**ASSIGNED TASK:** Return exactly those lines of the material below that fall between the line holding "Within r2SCAN, scandium" and the line holding "YSc₃Cu₂ intermetallic (space", inclusive.

+++

1. Cu2InScO4 in P-3m1: DFT-PBE cell volume per atom 13.8 A^3/atom
2. monoclinic Ag3 Bi1 In2 O6 in C2/m, monoclinic, (010) surface, film thickness 5.1 Å: DFT-PBEsol conduction band minimum below the vacuum level 3.76 eV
First-principles data

compound & system & theory & remark & harmonic wavenumber of the band's lowest mode [cm-1] & harmonic wavenumber of the band's highest mode [cm-1] \\
\hline
clean (0001) face of α-phase Al$_2$O$_3$ & band of the torsion of CH3 bonded to Si (2 modes per cell) at the reacting site after the step SiMe3(NMe2) → SiMe3* + NMe2*, 1.4 nm² per periodic cell & r²SCAN+rVV10 & such values missed their lab check in r2SCAN+rVV10; the product may have lower forms & 314 & 320 \\
Si(001)-2×1 with adsorbed H on all spectator sites & band of the rock of GeH3 bonded to Ge (4 modes per cell) at the reacting site after the step Ge2H6(g) → GeH3* + GeH3* (at the two atoms of one dimer (bare Ge and bare Ge)), 2.4 nm² per periodic cell & r²SCAN+rVV10 & the product may have lower forms & 444 & 462 \\
bare (110)-oriented Mo & band of the in-plane vibration of H bonded to three Mo (mixed with the up-and-down vibration of H bonded to three Mo; 4 modes per cell) at the reacting site after the step H2 → H* + H* (H2 dissociates at a bond to H), 1.1 nm² per periodic cell & r²SCAN+rVV10 & such values missed their lab check in r2SCAN+rVV10; the product may have lower forms & 793 & 815 \\
(101) surface of α-cristobalite SiO$_2$ with 4.9 Q³ silanols/nm² & band of the umbrella of CH3 bonded to C (6 modes per cell) at the reacting site after the step O-H* + Mo(NtBu)2(NMe2)2 → O-Mo(NtBu)2(NMe2)* + HNMe2, 1.6 nm² per periodic cell & r²SCAN+rVV10 & such values missed their lab check in r2SCAN+rVV10; the product may have lower forms & 1368 & 1404 \\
Cu₂Te₂O₅Br₂ (space group P4̄) was studied in r²SCAN+U, where its Br 4p PDOS per atom integrated over occupied states equals 5.5, its mean energy of the filled bromine 4p states measured from the valence band edge equals -1.31 eV, its O 2p PDOS per atom integrated over occupied states equals 5.0 and its mean energy of the filled oxygen 2p states measured from the valence band edge equals -3.58 eV.
TiVAl₂ intermetallic (space group I4/mmm) was studied in r2SCAN, where its Ti 3d PDOS per atom integrated over occupied states equals 3.0, its Ti 3d-band center vs. EF (occupied states) equals -1.63 eV, its V 3d PDOS per atom integrated over occupied states equals 4.0, its V 3d-band center vs. EF (occupied states) equals -1.60 eV, its Al 3p PDOS per atom integrated over occupied states equals 2.4 and its Al 3p-band center vs. EF (occupied states) equals -3.32 eV.
La2PdCu3Al4 (space group P-4m2) was studied in r2SCAN, where its Cu 3d PDOS per atom integrated over occupied states equals 9.7, its Cu 3d-band center vs. EF (occupied states) equals -3.35 eV, its Al 3p PDOS per atom integrated over occupied states equals 2.3 and its Al 3p-band center vs. EF (occupied states) equals -2.53 eV.
Within r²SCAN+rVV10, C₁₈H₁₆S₂ (space group P1̄) is found to have a C 2p PDOS per atom integrated over occupied states of 3.1, a mean energy of the filled carbon 2p states measured from the valence band edge of -6.68 eV, a H 1s PDOS per atom integrated over occupied states of 0.6, a mean energy of the filled hydrogen 1s states measured from the valence band edge of -6.52 eV, a S 3p PDOS per atom integrated over occupied states of 4.0 and a mean energy of the filled sulfur 3p states measured from the valence band edge of -4.86 eV.
Ba₄GeSeBr₂ (space group P2/m) was studied in r²SCAN+rVV10, where its Ba 5p PDOS per atom integrated over occupied states equals 6.0, its Ba 5p-band center vs. EF (occupied states) equals -14.22 eV, its Ge 4s PDOS per atom integrated over occupied states equals 1.7, its Ge 4s-band center vs. EF (occupied states) equals -6.80 eV, its Ge 4p PDOS per atom integrated over occupied states equals 4.5 and its Ge 4p-band center vs. EF (occupied states) equals -0.57 eV.
Within r2SCAN, YPdZn₂ intermetallic (space group Cmcm) is found to have an Y 4d PDOS per atom integrated over occupied states of 2.4, an Y 4d-band center vs. EF (occupied states) of -2.37 eV, a Pd 4d PDOS per atom integrated over occupied states of 9.4, a Pd 4d-band center vs. EF (occupied states) of -3.47 eV, a Zn 3d PDOS per atom integrated over occupied states of 10 and a Zn 3d-band center vs. EF (occupied states) of -7.35 eV.
C₁₅H₁₉NO₂ (space group P1̄) was studied in r²SCAN+rVV10, where its C 2p PDOS per atom integrated over occupied states equals 2.8, its mean energy of the filled carbon 2p states measured from the valence band edge equals -4.45 eV, its H 1s PDOS per atom integrated over occupied states equals 0.7, its mean energy of the filled hydrogen 1s states measured from the valence band edge equals -4.93 eV, its O 2p PDOS per atom integrated over occupied states equals 4.5 and its mean energy of the filled oxygen 2p states measured from the valence band edge equals -3.10 eV.
lanthanum gold carbide (La₂AuC₂) (space group C2/c) was studied in r2SCAN, where its La 5d PDOS per atom integrated over occupied states equals 2.0, its La 5d-band center vs. EF (occupied states) equals -2.75 eV, its La 4f PDOS per atom integrated over occupied states equals 0.2, its La 4f-band center vs. EF (occupied states) equals -2.61 eV, its Au 5d PDOS per atom integrated over occupied states equals 9.6 and its Au 5d-band center vs. EF (occupied states) equals -4.68 eV.
Within r2SCAN, CuYPH (space group P4/nmm) is found to have a H 1s PDOS per atom integrated over occupied states of 1.2 and a H 1s-band center vs. EF (occupied states) of -5.17 eV.
Within r2SCAN, Sc4AuGa3 (space group P4/mmm) is found to have a Sc 3d PDOS per atom integrated over occupied states of 1.9, a Sc 3d-band center vs. EF (occupied states) of -2.21 eV, an Au 5d PDOS per atom integrated over occupied states of 9.6, an Au 5d-band center vs. EF (occupied states) of -5.30 eV, a Ga 4s PDOS per atom integrated over occupied states of 1.2 and a Ga 4s-band center vs. EF (occupied states) of -6.82 eV.
Within r²SCAN+U, vanadium fluoride (V₆F₁₃) (space group P1̄) is found to have a V 3d PDOS per atom integrated over occupied states of 3.3, a mean energy of the filled vanadium 3d states measured from the valence band edge of -1.51 eV, a F 2p PDOS per atom integrated over occupied states of 5.7 and a mean energy of the filled fluorine 2p states measured from the valence band edge of -6.67 eV.
Li2ThTe3 (space group C2/m) was studied in r²SCAN+rVV10, where its Th 6d PDOS per atom integrated over occupied states equals 2.4, its Th 5f PDOS per atom integrated over occupied states equals 0.6, its mean energy of the filled thorium 5f states measured from the valence band edge equals -0.89 eV, its Te 5s PDOS per atom integrated over occupied states equals 1.7, its mean energy of the filled tellurium 5s states measured from the valence band edge equals -9.94 eV and its Te 5p PDOS per atom integrated over occupied states equals 4.7.
CoLaB₃O₇ (space group Cmme) was studied in r²SCAN+U, where its B 2p PDOS per atom integrated over occupied states equals 1.0, its mean energy of the filled boron 2p states measured from the valence band edge equals -6.61 eV, its O 2p PDOS per atom integrated over occupied states equals 4.9 and its mean energy of the filled oxygen 2p states measured from the valence band edge equals -4.30 eV.
Within r2SCAN, Y₂InSn₃ intermetallic (space group Cmmm) is found to have an Y 4d PDOS per atom integrated over occupied states of 2.3, an Y 4d-band center vs. EF (occupied states) of -2.25 eV, an In 5s PDOS per atom integrated over occupied states of 1.2, an In 5s-band center vs. EF (occupied states) of -5.42 eV, an In 5p PDOS per atom integrated over occupied states of 1.9 and an In 5p-band center vs. EF (occupied states) of -3.32 eV.
Within r2SCAN, scandium titanium tin carbide (Sc₂TiSnC) (space group P4/mmm) is found to have a Sn 5p PDOS per atom integrated over occupied states of 3.3, a Sn 5p-band center vs. EF (occupied states) of -2.91 eV, a C 2p PDOS per atom integrated over occupied states of 3.5 and a C 2p-band center vs. EF (occupied states) of -3.25 eV.
YSc₃Cu₂ intermetallic (space group Pmc2₁) was studied in r2SCAN, where its Y 4d PDOS per atom integrated over occupied states equals 2.3, its Y 4d-band center vs. EF (occupied states) equals -1.47 eV, its Sc 3d PDOS per atom integrated over occupied states equals 1.8, its Sc 3d-band center vs. EF (occupied states) equals -1.24 eV, its Cu 3d PDOS per atom integrated over occupied states equals 9.7 and its Cu 3d-band center vs. EF (occupied states) equals -3.42 eV.
Within r²SCAN+rVV10, RbCdBr2F (space group P21/m) is found to have a Rb 4p PDOS per atom integrated over occupied states of 6.0, a mean energy of the filled rubidium 4p states measured from the valence band edge of -8.44 eV, a Cd 4d PDOS per atom integrated over occupied states of 10, a mean energy of the filled cadmium 4d states measured from the valence band edge of -6.75 eV, a Br 4p PDOS per atom integrated over occupied states of 5.6 and a mean energy of the filled bromine 4p states measured from the valence band edge of -1.32 eV.
PuIn intermetallic (space group P4/mmm) was studied in r2SCAN, where its Pu 6d PDOS per atom integrated over occupied states equals 2.3, its Pu 6d-band center vs. EF (occupied states) equals -2.14 eV, its Pu 5f PDOS per atom integrated over occupied states equals 5.4, its Pu 5f-band center vs. EF (occupied states) equals -0.85 eV, its In 5s PDOS per atom integrated over occupied states equals 1.0 and its In 5s-band center vs. EF (occupied states) equals -5.38 eV.
Within r²SCAN+U, Ba2MnReO6 (space group Fm-3m) is found to have a Ba 5p PDOS per atom integrated over occupied states of 5.9, a Ba 5p-band center vs. EF (occupied states) of -12.86 eV, a Mn 3d PDOS per atom integrated over occupied states of 5.2, a Mn 3d-band center vs. EF (occupied states) of -3.48 eV, a Re 5d PDOS per atom integrated over occupied states of 4.0 and a Re 5d-band center vs. EF (occupied states) of -6.22 eV.
CrTi6O12 (space group P-1) was studied in r²SCAN+U, where its Cr 3d PDOS per atom integrated over occupied states equals 4.1, its mean energy of the filled chromium 3d states measured from the valence band edge equals -3.85 eV, its Ti 3d PDOS per atom integrated over occupied states equals 2.0, its mean energy of the filled titanium 3d states measured from the valence band edge equals -4.75 eV, its O 2p PDOS per atom integrated over occupied states equals 5.0 and its mean energy of the filled oxygen 2p states measured from the valence band edge equals -5.28 eV.
GdCsSiS₄ (space group P2₁2₁2₁) was studied in r²SCAN+rVV10, where its S 3p PDOS per atom integrated over occupied states equals 4.8 and its mean energy of the filled sulfur 3p states measured from the valence band edge equals -1.75 eV.
titanium gold silicide (Ti₂AuSi₂) (space group P4/mbm) was studied in r2SCAN, where its Ti 3d PDOS per atom integrated over occupied states equals 3.1, its Ti 3d-band center vs. EF (occupied states) equals -2.13 eV, its Au 5d PDOS per atom integrated over occupied states equals 9.5, its Au 5d-band center vs. EF (occupied states) equals -6.13 eV, its Si 3p PDOS per atom integrated over occupied states equals 3.1 and its Si 3p-band center vs. EF (occupied states) equals -4.44 eV.
YSc₄Pd₅ intermetallic (space group P4/mmm) was studied in r2SCAN, where its Y 4d PDOS per atom integrated over occupied states equals 2.0, its Y 4d-band center vs. EF (occupied states) equals -2.35 eV, its Sc 3d PDOS per atom integrated over occupied states equals 1.7, its Sc 3d-band center vs. EF (occupied states) equals -2.46 eV, its Pd 4d PDOS per atom integrated over occupied states equals 9.3 and its Pd 4d-band center vs. EF (occupied states) equals -3.66 eV.
Within r²SCAN+rVV10, francium lanthanum mercury selenide (FrLaHgSe₃) (space group Cmcm) is found to have a La 5d PDOS per atom integrated over occupied states of 1.8, a La 4f PDOS per atom integrated over occupied states of 0.2, a mean energy of the filled lanthanum 4f states measured from the valence band edge of -0.71 eV, a Hg 5d PDOS per atom integrated over occupied states of 9.9, a mean energy of the filled mercury 5d states measured from the valence band edge of -6.37 eV and a Se 4p PDOS per atom integrated over occupied states of 4.9.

amorphous form of InGaZnO4, O atom (bonded to 3 In and 1 Zn; 2.79 Å from the defect) at interstitial H (charge -1; as H on metal; nearest metals In at 2.1 Å, In at 2.1 Å, Zn at 2.7 Å, Ga at 2.7 Å and In at 2.7 Å) by HSE06 on r2SCAN geometries (remark: such values missed their lab check; a learned potential made the glass; usually not the lowest form at this charge) -> ¹⁷O quadrupole coupling constant (C_Q) 2.22 MHz
gaseous Nb(NtBu)F2⁺, singlet, cation of: (tert-butylimido)difluoroniobium by ωB97X-D3(BJ) -> Nb–N interatomic distance 1.692 Å, r(Nb-F) (center to ligand) 1.837 Å, θ_F-Nb-F 113 degrees, angle F-Nb-N 105 degrees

* orthorhombic Hf2CuNi (Amm2): LDA volume 15.6 Å³/atom
* rhombohedral In5As2Sb3 (R3m): BEEF-vdW volume 34.5 Å³/atom
* hexagonal WVC2 (P-6): PET-OMat-S (machine-learned potential) volume 10.7 Å³/atom
* Pt3Al (Pm-3m): LDA volume 14.2 Å³/atom
* LaY4Si2O12 (C2/m): r²SCAN volume 12.6 Å³/atom
* monoclinic In3AlAs4 (Pm): r2SCAN+SOC volume 26.9 Å³/atom
* tetragonal AlB3N4 (P-4m2): r²SCAN volume 6.9 Å³/atom
* monoclinic Nb4AsP3 (C2): HSE06 volume 16.0 Å³/atom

+++

**RESULT OF THE TASK:**
Within r2SCAN, scandium titanium tin carbide (Sc₂TiSnC) (space group P4/mmm) is found to have a Sn 5p PDOS per atom integrated over occupied states of 3.3, a Sn 5p-band center vs. EF (occupied states) of -2.91 eV, a C 2p PDOS per atom integrated over occupied states of 3.5 and a C 2p-band center vs. EF (occupied states) of -3.25 eV.
YSc₃Cu₂ intermetallic (space group Pmc2₁) was studied in r2SCAN, where its Y 4d PDOS per atom integrated over occupied states equals 2.3, its Y 4d-band center vs. EF (occupied states) equals -1.47 eV, its Sc 3d PDOS per atom integrated over occupied states equals 1.8, its Sc 3d-band center vs. EF (occupied states) equals -1.24 eV, its Cu 3d PDOS per atom integrated over occupied states equals 9.7 and its Cu 3d-band center vs. EF (occupied states) equals -3.42 eV.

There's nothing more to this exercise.